# TASK TO COMPLETE:
Among the entries below, how many lines include "functional"? Give the number alone.

# INFORMATION:
formula & symmetry & system & theory & remark & result \\
\hline
AuScO2 & P63/mmc & interstitial Zn & an ML model of the study of a defect (r2SCAN, against HSE06's band edges) & further charges may be stable & E$_{f}$(defect) at E$_{F}$ = (E$_{V}$ + E$_{C}$)/2 for the most favorable chemical potentials 4.11 eV \\
Al$_{16}$Ge$_{15}$Te & Pmmm & - & ML-r2SCAN, quasi-harmonic to first order & - & average linear CTE at 300 K (r2SCAN) 6.2 ppm/°C \\
β-Al$_{0.25}$In$_{0.5}$Ga$_{1.25}$O$_{3}$/β-(In$_{x}$Ga$_{1-x}$)$_{2}$O$_{3}$ (x = 0.25), coherently strained to ($\bar{2}$01)-oriented β-AlGaO$_{3}$ & - & - & an ML model of a dielectric-dependent hybrid + SOC & this method failed a lab check & conduction-band offset (β-In$_{0.5}$Ga$_{1.5}$O$_{3}$ minus β-Al$_{0.25}$In$_{0.5}$Ga$_{1.25}$O$_{3}$) -0.13 eV \\
Lu$_{2}$OS$_{2}$ & P2$_{1}$/c & F-for-S substitution, growth conditions most conducive to defect formation & ML-r2SCAN with HSE06 band edges & further charges may be stable & defect formation energy E^f for a mid-gap Fermi level 0.36 eV \\
Al$_{2}$RhSr & Cmcm & - & ML-r2SCAN meta-GGA & - & bulk elastic modulus 59 GPa \\
glassy Ge$_{39}$S$_{52}$Se$_{9}$ & - & - & ML-r2SCAN+rVV10 & a learned potential made the glass & density (d) 3.31 g/cm^3 \\
K3Ba12DyMn10Si2O33 & P21/c & (010) surface & ML-RPBE & - & E$_{ads}$ of CO (RPBE) -0.54 eV \\
ZrPtBa$_{3}$Se$_{3}$S$_{3}$ & Cc & - & ML-r2SCAN meta-GGA & - & ΔE$_{f}$ -1.88 eV atom⁻¹ \\
GeB$_{4}$O$_{7}$ & Pmn2$_{1}$ & - & ML-HSE06 hybrid DFT & - & high-frequency dielectric constant ε$_{∞}$ 3.40 \\
glassy As$_{11}$Ga$_{32}$S$_{37}$Te$_{20}$ & - & - & ML-r2SCAN+D3 & a learned potential made the glass & formation energy E$_{f}$ -0.41 eV atom⁻¹ \\
ReLa$_{2}$O$_{5}$ & P3m1 & - & ML-r2SCAN and HSE06 & - & high-frequency dielectric constant ε$_{∞}$ 4.81 \\
WNiSb & Pnma & - & ML-r2SCAN meta-GGA & - & bulk elastic modulus 163 GPa \\
As$_{2}$S$_{3}$ & P2$_{1}$/c & - & ML-r2SCAN meta-GGA & - & clamped-ion permittivity ε$_{∞}$ computed with the r2SCAN functional 6.74 \\
Cd$_{12}$Mg$_{17}$ & I$\bar{4}$3m & - & ML-r2SCAN meta-GGA & - & shear modulus 22.3 GPa \\
Pr(OH)2F & P21/m & - & ML-r2SCAN+rVV10 & - & bulk elastic modulus 72 GPa \\
Te & P3$_{1}$21 & substitutional N impurity & ML-DD-RSH-CAM & further charges may be stable & ε(0/1-) − E$_{v}$ 0.00 eV \\
La$_{5}$C$_{2}$N$_{6}$ & C2/m & (311) surface & ML-r2SCAN meta-GGA & - & work function φ 2.08 eV \\
GaAs$_{1-x}$Sb$_{x}$ (x = 0.125)/In$_{0.125}$Al$_{0.8125}$Ga$_{0.0625}$As$_{0.625}$P$_{0.25}$Sb$_{0.125}$, coherently strained to (001)-oriented AlAs$_{0.875}$Sb$_{0.125}$ & - & - & ML-HSE06 + SOC & this method failed a lab check & valence-band offset (GaAs$_{0.875}$Sb$_{0.125}$ minus In$_{0.125}$Al$_{0.8125}$Ga$_{0.0625}$As$_{0.625}$P$_{0.25}$Sb$_{0.125}$) 0.49 eV \\
ScAlSe3 & R-3 & neutral Sc vacancy, Sc-rich & ML-r2SCAN+rVV10 & - & energy of formation 7.16 eV \\
glassy SiAlSrO$_{x}$N$_{y}$ (Si:Al:Sr = 55:42:3, O:N = 80:20) & - & - & ML-r2SCAN meta-GGA & a learned potential made the glass & formation energy E$_{f}$ -2.58 eV atom⁻¹ \\
InLa$_{4}$Ge & C2/c & - & ML-r2SCAN+rVV10 & - & bulk elastic modulus 41.7 GPa \\
4H-SiC(000$\bar{1}$)/platinum silicide interface & - & - & ML-r2SCAN with HSE06 band edges & this method failed a lab check & n-type Schottky barrier 1.43 eV \\
Ba$_{2}$F$_{3}$IrB$_{4}$ & P$\bar{4}$m2 & - & ML-r2SCAN meta-GGA & - & estimated E$_{gap}$ 0.00 eV \\
amorphous Al69Mg17Si14 oxide & - & - & ML-r2SCAN meta-GGA & a learned potential made the glass & zero-frequency dielectric constant 8.0 \\
CoGaSn$_{2}$Sb$_{3}$ & Pmn2$_{1}$ & - & ML-r2SCAN+rVV10 & - & shear modulus 36.6 GPa \\
Zn2NF & Pna21 & (110) surface, from the bulk band edges & ML-HSE06 hybrid DFT & - & IP 6.49 eV \\
glassy Al$_{0.37}$Zr$_{0.32}$Si$_{0.31}$O$_{1.815}$ & - & - & ML-r2SCAN with HSE06's shift & a learned potential made the glass; this method failed a lab check & estimated band gap energy by the Tauc method 5.59 eV \\
Zr2Ni on ZnS(001) & - & - & ML-r2SCAN meta-GGA & - & interfacial energy σ -0.72 J m-2 \\
glassy AlSiO$_{x}$N$_{y}$ (Al:Si = 56:44, O:N = 52:48) & - & - & ML-r2SCAN+rVV10 & a learned potential made the glass & E-modulus 184 GPa \\
interface between platinum(111) and lanthanum oxide (0001) & - & - & ML-r2SCAN+rVV10 with HSE06 band edges & - & n-type Schottky barrier 3.19 eV \\
NbZrB$_{4}$ & Immm & (102) surface & ML-r2SCAN meta-GGA & - & work function φ 3.98 eV \\
MnTe$_{2}$S$_{6}$ & C2/m & - & ML-r2SCAN+rVV10 & - & electron effective mass 0.80 m_0 \\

Output of a DFT surrogate for materials that may not exist (not calculations):

At the ML-RPBE level, the Ti3O(110) surface (P42/n) shows an adsorption energy of NH calculated with the RPBE functional of -1.68 eV.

Estimates, from a fitted model

ML-estimated electron effective mass [m_e]
BaAs4S7, 1.4
LiSb2, 0.30
Sc4Zn5S11, 1.1
K0.1Tl0.9Se, 0.33
SbI [C2/m], 0.22
Y2Se2O [Immm], 1.3
TlLiS, 0.38
Ca6Sb7Ga3, 0.33
P0.99Te0.01, 0.50
Pb0.89Eu0.11Te, 0.09
TiSe1.9Mo0.1O6, 4.4
KBeSb [P6_3/mmc], 0.44
Cd1.15In1.7Sn0.045Pt0.105O4, 0.22
FeInS3, 2.8
Li6Nb2TeO11, 2.2
NaNbS3, 1.1
Te2Zn3, 0.19
TbSeBr, 0.77
LaTeBr, 0.65
BaMg2P1.5As0.5, 0.44
Cd1.15In1.7Sn0.135Ge0.015O4, 0.22
Li2.1Sb0.1Se0.9, 0.41
Sr2BeP2, 0.51
BiSeCl [P63mc], 0.31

{"formula": "scandium oxyhydroxide (ScO(OH))", "sg": "#62", "case": "(100) surface plane", "xc": "ML-r²SCAN+U", "mean in-plane tensile surface stress [N/m]": 0.82}
{"formula": "CaAu2Pd", "sg": "#194", "case": "(10-11) surface plane", "xc": "ML-r2SCAN", "mean in-plane tensile surface stress [N/m]": 1.09}
{"formula": "ZnSnAsAu8", "sg": "#12", "case": "(010) surface plane", "xc": "ML-r2SCAN", "mean in-plane tensile surface stress [N/m]": 1.47}
{"formula": "Zn3NiO4", "sg": "Cm", "case": "(11-1) surface", "xc": "ML-r²SCAN+U", "mean in-plane tensile surface stress [N/m]": -0.63}
{"formula": "Sc2P2S6", "sg": "#14", "case": "(10-1) surface plane", "xc": "ML-r2SCAN", "mean in-plane tensile surface stress [N/m]": 0.38}
{"formula": "V2Nb", "sg": "#164", "case": "(10-11) surface plane", "xc": "ML-r2SCAN", "mean in-plane tensile surface stress [N/m]": 1.80}
{"formula": "RaSr2O3", "sg": "P-3m1", "case": "(10-10) surface", "xc": "ML-r2SCAN", "mean in-plane tensile surface stress [N/m]": -0.05}
{"formula": "SrLaAuTe2O", "sg": "#63", "case": "(100) surface plane", "xc": "ML-r²SCAN+rVV10", "mean in-plane tensile surface stress [N/m]": 0.12}
{"formula": "anti-bixbyite magnesium nitride", "case": "(111) surface plane", "xc": "ML-r2SCAN", "mean in-plane tensile surface stress [N/m]": 0.78}
{"formula": "In2Ti5Pt3", "sg": "#166", "case": "(01-12) surface plane", "xc": "ML-r2SCAN", "mean in-plane tensile surface stress [N/m]": 1.74}
{"formula": "Pd2TeSe6", "sg": "P-31m", "case": "(11-20) surface", "xc": "ML-r²SCAN+rVV10", "mean in-plane tensile surface stress [N/m]": 0.58}
{"formula": "CaTiGeO5", "sg": "#92", "case": "(110) surface plane", "xc": "ML-r2SCAN", "mean in-plane tensile surface stress [N/m]": 1.47}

Values estimated by a neural network for materials that may not exist

Q: What does ML-r²SCAN with HSE06 band edges give for V vacancy in TmVO4 (P2/c) (remark: further charges may be stable; 4f levels left out)?
A: The acceptor ionization energy (0/-) is 1.9 eV.

Task: estimate the ML-r²SCAN+U+rVV10 result for Ag$_{4}$MgMo$_{2}$O$_{24}$Te$_{8}$ (P1).
Answer: estimated E$_{g}$ 2.1 eV

Q: What does ML-r²SCAN+rVV10 with HSE06 band edges give for monolayer WS2 on Bi(0001) (remark: this method failed a lab check)?
A: The Φ$_{Bn}$ is 0.3 eV.

Task: estimate the ML-HSE06 result for the point defect Se$_\text{Bi}$ in half-Heusler BiDyPd (remark: further charges may be stable; 4f levels left out).
Answer: charge-state transition level (+/0) referenced to the VBM 0.2 eV

Q: What does ML-r2SCAN give for crystalline Nb$_{3}$Ir on an a-ZrO$_{2}$ substrate, with 4.5 O/nm² at the interface (remark: a learned potential made the glass)?
A: The work of separation with slabs frozen at the interface geometry is 3.7 J/m².

Q: What does ML-HSE06 give for the point defect Nb$_\text{P}$ in P$_{2}$Sr (P2$_{1}$/c) (remark: further charges may be stable)?
A: The acceptor ionization energy (0/-) is 1.1 eV.

Task: estimate the ML-r2SCAN result for CaFeO$_{2}$ (R-3m).
Answer: electronic contribution to the dielectric constant from r2SCAN 4.9

Q: What does an ML model of a dielectric-dependent hybrid + spin-orbit coupling give for the β-Al$_{1.25}$Ga$_{0.75}$O$_{3}$/β-Al$_{1.5}$Ga$_{0.5}$O$_{3}$ interface (substrate: β-AlGaO$_{3}$(010)) (remark: this method failed a lab check)?
A: The ΔE$_{c}$ (β-Al$_{1.5}$Ga$_{0.5}$O$_{3}$ relative to β-Al$_{1.25}$Ga$_{0.75}$O$_{3}$) is 0.2 eV.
hexagonal Ca3(BO3)P in P63/mmc by ML-r2SCAN meta-GGA => linear pressure coefficient of Eg 33 meV/GPa
trigonal Sb2Pd4Se7 in P-3 by ML-r2SCAN+D4 => volume 22.3 A^3/atom
tetragonal Y2Ni2Bi in P4/mbm by ML-r2SCAN+rVV10 => 550 nm reflectance 54.4 %
trigonal Hg3C3Se in P321 by ML-r2SCAN meta-GGA => maximum thickness-shear-mode (TSM) coupling coefficient k² 0.7 %
monoclinic AlBi2P3Rh6 in C2/m by ML-r2SCAN meta-GGA => elastic stiffness constant C33 216 GPa
Sc8CoP2 in C2/m by ML-r2SCAN meta-GGA => θCW 71 K
rhombohedral Ca2Cu5Si3 in R3m by ML-r2SCAN meta-GGA => cohesive energy including spin-orbit coupling 4.06 eV per atom
orthorhombic Rb2NaInP2 in Ibam by ML-r2SCAN+rVV10 => calculated density 3.62 g/cm³
hexagonal Ba3Nd2F12 in P-6 by ML-r2SCAN shifted to the HSE06 gap => optical anisotropy Δn in the long-wavelength limit 0.0066
tetragonal ScInN2 in I-42d by ML-r2SCAN meta-GGA => max. thickness-mode k² 1.52 %
tetragonal Rb2Ag3Cl8 in P4/mmm by ML-r2SCAN+rVV10 => total DOS at the Fermi energy 0.325 per eV per atom
cubic Cs2ThCl6 in Fm-3m by ML-r2SCAN + spin-orbit coupling => valence-band spin-splitting constant 0.0000 eV Å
Estimates, from a fitted model

For each compound: ML-estimated total thermal conductivity [W/(cm K)]; ML-estimated volume per atom [Å³]
Li5(PO4)S: 0.0247, 11.07
EuYO3: 0.0454, 14.49
KY(MoO4)2 [C2/c, no. 15]: 0.0307, 14.05
ZrGa2O5: 0.054, 11.44
RbMgBi: 0.0257, 35.2
Si3Ge0.98Ni0.02: 0.325, 20.5
RbBa2Ta3O10 [P4/mmm, no. 123]: 0.0181, 15.05
Ti5RuSb3 [P63/mcm]: 0.0405, 18.18
Rb2FeCo2Ag2O6: 0.0145, 15.74
Li6Al5Fe3O15: 0.060, 9.61
CeCu4P12: 0.0494, 16.90
TlV4.6Ti0.4Se8: 0.0145, 20.4
GeCo8Sn3: 0.117, 13.11
LiTa9Sb4N22: 0.052, 12.81
Nb2.74Ge1.26: 0.183, 16.87
CuAsRh2: 0.156, 13.50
Li₅NCl₂ in Immm, orthorhombic
functional: ML-r²SCAN
remark: without LO-TO splitting
ω_max(Γ): 692 cm-1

Neural-network predictions (not calculations):

[ML-r2SCAN meta-GGA] Li3AuCdAlSb3(010) slab (C2221): surface energy = 0.47 J m-2
[ML-r2SCAN meta-GGA] Mn-Fe-Co compound MnFe3Co4 (P3m1): plasma frequency = 5.63 eV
{"formula": "amorphous Ge39Si61", "xc": "ML-r2SCAN+D3", "remark": "a learned potential made the glass", "formation energy [eV/atom]": -0.40}
{"formula": "Zr2MgPt4Ge3", "sg": "P-4m2", "xc": "ML-r2SCAN", "estimated band gap [eV]": 0.00}
{"formula": "Ce2HfGeN5", "sg": "Cmc21", "xc": "ML-r2SCAN", "shear modulus [GPa]": 94}
{"formula": "ScPt3Zn2 (01-12)", "sg": "P-3m1", "xc": "ML-r2SCAN", "adsorption energy of Cl by r2SCAN [eV]": -1.88}
{"formula": "amorphous Al0.4Hf0.35Si0.19Ti0.06O1.8", "xc": "ML-r2SCAN with HSE06's shift", "remark": "a learned potential made the glass; this method failed a lab check", "estimated Tauc gap [eV]": 4.50}
{"formula": "La5RhAu2", "sg": "Pbam", "xc": "ML-r2SCAN+rVV10", "bulk modulus [GPa]": 52}
{"formula": "PtCoO2 (01-12) on a MnIr (112) substrate", "xc": "ML-r2SCAN+rVV10", "remark": "this method failed a lab check", "work of separation [J/m²]": 2.92}
{"formula": "CaHfInGaO2", "sg": "Pmma", "xc": "ML-r2SCAN", "formation energy [eV/atom]": -2.07}
{"formula": "FeAl24B7N32", "sg": "P1", "xc": "ML-r2SCAN", "electronic permittivity": 4.68}
{"formula": "LiScGeTe4", "sg": "P2221", "xc": "ML-r2SCAN+rVV10", "shear modulus [GPa]": 14.7}
{"formula": "SrAcScO4", "sg": "I4mm", "xc": "ML-HSE06", "estimated band gap [eV]": 4.99}
{"formula": "amorphous B43W10Zr47", "xc": "ML-r2SCAN", "remark": "a learned potential made the glass", "formation energy [eV/atom]": -0.30}
{"formula": "PbI2 (0001) [4H polytype]/BaSnF6 (11-20) heterojunction", "xc": "ML-r2SCAN+rVV10 with HSE06 band edges", "valence offset (film less substrate) [eV]": 4.55}
{"formula": "Fm-3m Na2S(111) on C2/c Nb2O5(100)", "xc": "ML-r2SCAN+rVV10 with HSE06 band edges", "valence offset (film less substrate) [eV]": 2.45}
{"formula": "Ca3Rh2Ga3", "sg": "Pnma", "xc": "ML-r2SCAN", "plasma frequency [eV]": 2.60}
{"formula": "HfN on CdS(10-10)", "xc": "ML-r2SCAN", "interface energy [J/m²]": 0.37}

Output of a DFT surrogate for materials that may not exist

ML-r2SCAN+rVV10 with HSE06 band edges predicts that the point defect S_Al in rhombohedral MgAl2S4 [R-3m] (at the defect's most favorable μ limit) (remark: further charges may be stable) has a formation energy with the Fermi level at midgap of 1.11 eV.
ML-r2SCAN+rVV10 with HSE06 band edges gives monolayer ZrS3 on Ca2N (remark: this method failed a lab check) an electron injection barrier of 0.19 eV.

Crystal & Space group & Theory & Static dielectric constant κ \\
\hline
Sr2InWO6 & P21/c & ML-r2SCAN+U and HSE06 & 20.3 \\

{"compound": "a-SiO₂/(Mo,Ni)Ox/a-HfO₂ (Mo:Ni = 75:25 in the interlayer)", "method": "ML-r²SCAN", "remark": "a learned potential made the glass; this method failed a lab check; the HfO2 is largely crystalline", "ΔVt [V]": -0.22}
{"compound": "RbZnTaO₄(1 0 1) surface", "space_group": "P2₁, #4", "system": "from the bulk band edges", "method": "ML-HSE", "ionisation energy [eV]": 7.1}
{"compound": "Ti₄SbAuN₂", "space_group": "R3m, #160", "method": "ML-r²SCAN", "direction-averaged coefficient of linear thermal expansion (CLTE) at 300 K [ppm/°C]": 10}
{"compound": "Pnma Sr₂Ge (010) on P2₁/c La₂SiO₅ (101̄)", "method": "ML-r2SCAN+rVV10", "remark": "this method failed a lab check", "work of separation per unit area [J/m^2]": 1.1}
{"compound": "a-SiO₂/(Tb,Y)Ox/a-HfO₂ (Tb:Y = 75:25 in the interlayer)", "method": "ML-r²SCAN", "remark": "a learned potential made the glass; this method failed a lab check; the HfO2 is largely crystalline", "ΔVt [V]": -0.41}
{"compound": "Pb (110)/1L HfS₂", "method": "ML-r2SCAN+rVV10 with HSE06 band edges", "remark": "this method failed a lab check", "Ec − EF at the interface [eV]": 0.2}
{"compound": "Cs₂Nd₂IrO₇", "space_group": "R3̄c, #167", "system": "300 K", "method": "ML-r²SCAN", "lattice thermal conductivity without isotope scattering [W/mK]": 2.6}
{"compound": "VPt/BeTe (001) contact", "method": "ML-r2SCAN with HSE06 band edges", "remark": "this method failed a lab check", "Ec − EF at the interface [eV]": 2.1}
{"compound": "WC/AlGaN₂ (0001̄) contact", "method": "ML-r²SCAN", "interfacial energy σ [J/m^2]": 2.5}
{"compound": "a-SiO₂/(Ba,Al)Ox/a-HfO₂ (Ba:Al = 75:25 in the interlayer)", "method": "ML-r²SCAN", "remark": "a learned potential made the glass; this method failed a lab check; the HfO2 is largely crystalline", "ΔVt [V]": -1.08}
{"compound": "YF₃ (001) (β-YF3 structure)–TiN (001) interface", "method": "ML-r2SCAN+rVV10 with HSE06 band edges", "Ec − EF at the interface [eV]": 2.9}
{"compound": "BaCa₂Mg", "space_group": "I4/mmm, #139", "system": "neutral Ca monovacancy (V_Ca), Ca-rich", "method": "ML-r²SCAN", "energy of formation [eV]": 1.0}
{"compound": "DyBi2O4I", "space_group": "P4/mmm", "system": "Mg on Dy's site", "method": "ML-HSE", "remark": "further charges may be stable; 4f levels left out", "acceptor ionization energy (0/-) [eV]": 0.0}
{"compound": "non-crystalline Sr₀.₄₈Al₀.₃Si₀.₂₂Ox", "method": "ML-r²SCAN", "remark": "a learned potential made the glass", "predicted electronic band gap taking tail states into account [eV]": 3.9}
{"compound": "Ba₃Tb₄Er₂Se₁₂", "space_group": "I4̄2d, #122", "method": "ML-GW (G0W0 from r2SCAN)", "remark": "4f levels left out", "predicted band gap Eg [eV]": 2.8}
{"compound": "Er₃Rh₂Ti₃(112̄1) surface", "space_group": "P6̄2m, #189", "method": "ML-r²SCAN", "surface energy γ [J/m^2]": 1.4}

{"formula": "Na3CaMg5Al3P8", "sg": "No. 1", "xc": "ML-r2SCAN", "formation energy [eV per atom]": -0.83}
{"formula": "C12H9N2O5PV", "sg": "No. 11", "xc": "ML-r2SCAN+rVV10", "effective mass of a hole (m*h) [m0]": 17.5}
{"formula": "amorphous Fe0.72Si0.16Ta0.12", "xc": "ML-r2SCAN", "remark": "a learned potential made the glass", "mass density ρm [g/cm^3]": 8.78}
{"formula": "Cr2NO", "sg": "R-3m", "xc": "ML-r2SCAN", "bulk modulus B0 [GPa]": 213}
{"formula": "OsSb2O7", "sg": "No. 7", "xc": "ML-r2SCAN+rVV10", "formation energy [eV per atom]": -1.34}
{"formula": "La2Y4Re3Mo25 (2 0 -1) surface", "sg": "No. 12", "xc": "ML-r2SCAN", "surface energy per unit area [J/m2]": 2.15}
{"formula": "Ta6GeBi (1 1 1) surface", "sg": "No. 129", "xc": "ML-r2SCAN", "surface energy per unit area [J/m2]": 1.39}
{"formula": "ZnV4O11 (0 1 -1) surface", "sg": "No. 2", "case": "from the bulk band edges", "xc": "ML-HSE06", "IP [eV]": 9.50}
{"formula": "tetragonal TiSb2(110)/tetragonal MgGeP2(110)", "xc": "ML-r2SCAN+rVV10", "remark": "this method failed a lab check", "work of separation [J/m2]": 1.40}
{"formula": "MnIr3Ga2", "sg": "Cmmm", "xc": "ML-r2SCAN", "shear modulus μ [GPa]": 101}
{"formula": "amorphous Sr0.36Al0.26Si0.22Mg0.16O1.35", "xc": "an ML model of a learned potential", "ρ_mass [g/cm^3]": 3.44}
{"formula": "Zn2TeSe", "sg": "No. 156", "case": "substitutional Sb impurity at the Te site (SbTe)", "xc": "ML-r2SCAN+rVV10 with HSE06 band edges", "remark": "further charges may be stable", "acceptor ionization energy (0/-) [eV]": 0.34}
{"formula": "Cs2Sn2O3", "sg": "No. 166", "xc": "ML-r2SCAN", "r2SCAN electronic dielectric constant": 4.51}
{"formula": "Pb2Br3F13 (1 -1 1) surface", "sg": "No. 2", "xc": "ML-r2SCAN", "surface energy per unit area [J/m2]": 0.13}
{"formula": "RbPt2CrSe6", "sg": "P3", "xc": "ML-r2SCAN+rVV10", "predicted Eg [eV]": 0.98}
{"formula": "Sr4PtS6", "sg": "No. 167", "xc": "ML-PBEsol+U", "remark": "without LO-TO splitting", "maximum zone-center phonon frequency (no LO-TO splitting) [cm^-1]": 316}
{"formula": "AgZn2InSe4 (1 0 0) surface", "sg": "No. 12", "xc": "ML-r2SCAN", "IP [eV]": 5.55}
{"formula": "monoclinic Bi2O3(10-1)/cubic CaF2(111) heterojunction", "xc": "ML-r2SCAN+rVV10 with HSE06 band edges", "valence band step from the substrate to the film [eV]": 3.83}
{"formula": "ZnInAsSe", "sg": "No. 29", "case": "substitutional Ni impurity at the In site (NiIn)", "xc": "ML-HSE06", "remark": "further charges may be stable", "(+/0) CTL above the VBM [eV]": 0.01}
{"formula": "RbNaCa2Cl6", "sg": "No. 146", "xc": "ML-HSE06", "predicted Eg [eV]": 6.79}
{"formula": "AcTaO4", "sg": "No. 15", "case": "O vacancy diffusion, ion charge: -2, path: the easiest", "xc": "ML-r2SCAN on a learned potential's paths", "activation barrier for hopping [eV]": 0.54}
{"formula": "tetragonal ThOS(001)/cubic BP(110) heterojunction", "xc": "ML-r2SCAN+rVV10 with HSE06 band edges", "valence band step from the substrate to the film [eV]": -1.26}
{"formula": "amorphous Hf0.7Si0.3O2 on InAlAs2", "xc": "ML-r2SCAN with hybrid band edges", "remark": "a learned potential made the glass; this method failed a lab check", "electron injection barrier [eV]": 2.20}
{"formula": "HgCd2Te3", "sg": "No. 36", "case": "substitutional Li impurity at the Cd site (LiCd), under the most favorable growth conditions for the defect", "xc": "ML-r2SCAN+rVV10 with HSE06 band edges", "remark": "further charges may be stable", "defect formation energy E^f for a mid-gap Fermi level [eV]": 0.22}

ML-r2SCAN meta-GGA predicts that SrAu2ZnSi in I-4m2 has a reflectivity (550 nm) of 64.0 %.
Hg7NiF12 in R-3; ML-r2SCAN+U; average phonon wavenumber 172 cm^-1
Sc2Mo3O12 in Ia-3d; ML-DFT (r2SCAN); electron polaron binding energy 261 meV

{"compound": "SrGeAs2", "space_group": "I-42d", "system": "As monovacancy (VAs), Δμ at the growth limit of lowest defect ΔHf", "method": "ML-r2SCAN with HSE06 band edges", "remark": "further charges may be stable", "ΔHf (EF = E_VBM + Eg/2) [eV]": 1.20}
{"compound": "Al2MgGeN4", "space_group": "I-42m", "system": "Cl interstitial (Cl_{i})", "method": "an ML model of the study of a defect (r2SCAN, against HSE06's band edges)", "remark": "further charges may be stable", "defect formation enthalpy at mid-gap EF under the growth conditions most favourable to the defect [eV]": 8.32}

# RESULT BELOW:
3